Set down, please, exactly the lines below that run from the line with "Simulation summary" to the line with "CuCo3 (space group", both lines included.

SUPPLIED DATA
+--
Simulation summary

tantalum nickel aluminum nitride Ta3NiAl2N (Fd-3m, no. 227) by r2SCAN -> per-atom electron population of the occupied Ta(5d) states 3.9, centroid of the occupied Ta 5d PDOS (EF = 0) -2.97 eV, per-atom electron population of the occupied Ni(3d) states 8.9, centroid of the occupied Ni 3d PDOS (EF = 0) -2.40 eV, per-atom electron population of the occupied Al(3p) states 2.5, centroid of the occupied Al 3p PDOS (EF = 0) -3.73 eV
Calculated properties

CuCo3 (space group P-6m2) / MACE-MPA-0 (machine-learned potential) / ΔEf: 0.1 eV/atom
+--
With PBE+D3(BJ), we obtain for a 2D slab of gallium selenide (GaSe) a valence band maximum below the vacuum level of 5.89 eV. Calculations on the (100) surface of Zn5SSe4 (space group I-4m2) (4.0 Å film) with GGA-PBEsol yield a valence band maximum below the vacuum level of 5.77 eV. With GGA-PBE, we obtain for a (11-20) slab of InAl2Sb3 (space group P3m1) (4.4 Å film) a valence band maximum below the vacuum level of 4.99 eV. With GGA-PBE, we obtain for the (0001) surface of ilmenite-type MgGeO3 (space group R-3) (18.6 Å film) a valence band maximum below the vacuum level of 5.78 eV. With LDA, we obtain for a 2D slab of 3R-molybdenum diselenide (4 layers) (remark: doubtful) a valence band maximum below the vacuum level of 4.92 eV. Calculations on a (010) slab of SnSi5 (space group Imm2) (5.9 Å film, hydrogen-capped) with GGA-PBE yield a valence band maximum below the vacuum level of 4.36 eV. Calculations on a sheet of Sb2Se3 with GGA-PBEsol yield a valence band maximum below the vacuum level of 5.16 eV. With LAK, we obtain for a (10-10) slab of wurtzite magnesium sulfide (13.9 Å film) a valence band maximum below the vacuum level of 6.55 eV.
+--
TASK SOLUTION
Simulation summary

tantalum nickel aluminum nitride Ta3NiAl2N (Fd-3m, no. 227) by r2SCAN -> per-atom electron population of the occupied Ta(5d) states 3.9, centroid of the occupied Ta 5d PDOS (EF = 0) -2.97 eV, per-atom electron population of the occupied Ni(3d) states 8.9, centroid of the occupied Ni 3d PDOS (EF = 0) -2.40 eV, per-atom electron population of the occupied Al(3p) states 2.5, centroid of the occupied Al 3p PDOS (EF = 0) -3.73 eV
Calculated properties

CuCo3 (space group P-6m2) / MACE-MPA-0 (machine-learned potential) / ΔEf: 0.1 eV/atom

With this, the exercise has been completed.